Going line by line through the listing below, count those with the string "strained" and answer with the number alone.

RECORDS SHOWN:
━━━━

Relaxed structures: Zn0.4375Cd0.5625Se/Cd0.6875Mg0.3125S on Zn0.5Cd0.5Se(001)

Each layer is strained to the substrate's lattice, and an alloy is one quasirandom cell.

Bulk Cd0.6875Mg0.3125S, strained in its (001) plane (11 Cd, 5 Mg and 16 S atoms), relaxed in r2SCAN+rVV10:
32
Lattice="8.317 0 0 0 8.317 0 0 0 11.3132" pbc="T T T"
Cd 4.166 4.178 0.635
Cd 8.314 4.173 0.652
Mg 4.159 8.305 0.656
Cd 8.31 8.301 0.667
S 2.084 4.158 2.088
S 6.236 4.162 2.1
S 2.137 8.314 2.053
S 6.172 8.311 2.061
Cd 2.098 2.069 3.536
Cd 6.217 2.069 3.534
Cd 2.1 6.244 3.537
Cd 6.218 6.246 3.536
S 4.159 2.132 5.031
S 8.315 2.081 4.969
S 4.163 6.175 5.022
S 8.313 6.238 4.959
Mg 4.171 4.158 6.417
Cd 8.298 4.164 6.435
Cd 4.174 8.308 6.404
Cd 8.302 8.314 6.415
S 2.141 4.219 7.797
S 2.081 8.262 7.835
S 6.236 0 7.891
S 6.171 4.159 7.855
Cd 2.104 2.091 9.193
Mg 6.224 2.082 9.187
Mg 2.094 6.235 9.196
Mg 6.223 6.235 9.193
S 8.264 2.079 10.535
S 0 6.236 10.481
S 4.158 6.302 10.54
S 4.223 2.021 10.6

A superlattice of the two layers (32 Cd, 6 Mg, 24 S, 24 Se and 10 Zn atoms), relaxed in r2SCAN:
96
Lattice="8.317 0 0 0 8.317 0 0 0 34.8045" pbc="T T T"
Zn 0.028 0.026 0.689
Cd 4.126 0.022 0.712
Zn 0.027 4.13 0.703
Cd 4.121 4.136 0.75
Se 6.352 0 2.088
Se 6.362 4.159 2.129
Se 1.96 0.096 2.191
Se 1.943 4.051 2.236
Zn 2.004 2.051 3.665
Cd 6.291 2.06 3.708
Cd 2.019 6.251 3.692
Cd 6.309 6.258 3.704
Se 4.023 2.074 5.059
Se 0.123 1.956 5.231
Se 4.16 6.235 5.212
Se 0.007 6.353 5.38
Cd 0.035 4.108 6.731
Cd 4.093 4.102 6.746
Zn 0.036 0.041 6.768
Cd 4.104 0.048 6.755
Se 6.347 0.123 8.165
Se 1.951 0.002 8.299
Se 6.238 4.042 8.267
Se 2.049 4.158 8.401
Zn 2.013 2.054 9.677
Zn 6.313 2.054 9.667
Zn 2.006 6.264 9.681
Cd 6.314 6.268 9.672
Se 4.162 2.044 10.874
Se 4.043 6.255 11.006
Se 0.004 2.075 11.124
Se 0.121 6.239 11.251
Zn 0.034 0.038 12.54
Zn 0.035 4.118 12.545
Cd 4.103 4.101 12.499
Cd 4.106 0.042 12.553
Se 6.342 0.006 13.919
Se 6.324 4.151 13.912
Se 1.959 0.12 14.061
Se 1.976 4.024 14.058
Zn 2.046 2.066 15.544
Cd 6.253 2.079 15.531
Cd 2.058 6.231 15.501
Cd 6.265 6.237 15.505
Se 4.044 2.013 16.976
Se 0.1 2.076 17.023
Se 0.001 6.243 17.126
Se 4.161 6.305 17.078
Mg 4.136 0.029 18.604
Cd 4.138 4.13 18.552
Cd 0.015 0.035 18.681
Cd 0.019 4.129 18.656
S 6.151 0.031 20
S 6.21 4.13 20.028
S 2.164 0.012 20.051
S 2.108 4.148 20.081
Cd 6.211 6.243 21.441
Cd 2.111 2.075 21.535
Cd 6.211 2.077 21.515
Cd 2.11 6.243 21.505
S 8.313 2.083 22.937
S 8.298 6.241 22.887
S 4.169 2.139 23.019
S 4.184 6.175 22.967
Mg 4.176 4.173 24.366
Cd 8.299 4.179 24.384
Cd 4.182 8.3 24.356
Cd 8.301 8.304 24.366
S 2.151 4.228 25.733
S 6.238 0 25.839
S 6.166 4.166 25.793
S 2.087 8.254 25.778
Cd 2.122 2.093 27.122
Mg 6.213 2.091 27.107
Mg 2.112 6.232 27.133
Mg 6.211 6.233 27.119
S 8.259 2.088 28.424
S 8.316 6.232 28.36
S 4.235 2.022 28.544
S 4.167 6.304 28.479
Cd 8.306 4.181 29.845
Cd 8.304 8.298 29.839
Cd 4.183 4.183 29.895
Mg 4.177 8.303 29.907
S 2.112 8.307 31.233
S 2.06 4.17 31.289
S 6.272 4.185 31.343
S 6.211 8.29 31.284
Cd 2.029 2.065 32.698
Cd 6.298 2.064 32.727
Cd 2.032 6.254 32.732
Cd 6.306 6.255 32.811
S 4.152 2.088 34.07
S 4.138 6.228 34.13
S 0.017 2.076 34.264
S 0.043 6.24 34.326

━━━━

WRITTEN SOLUTION:
2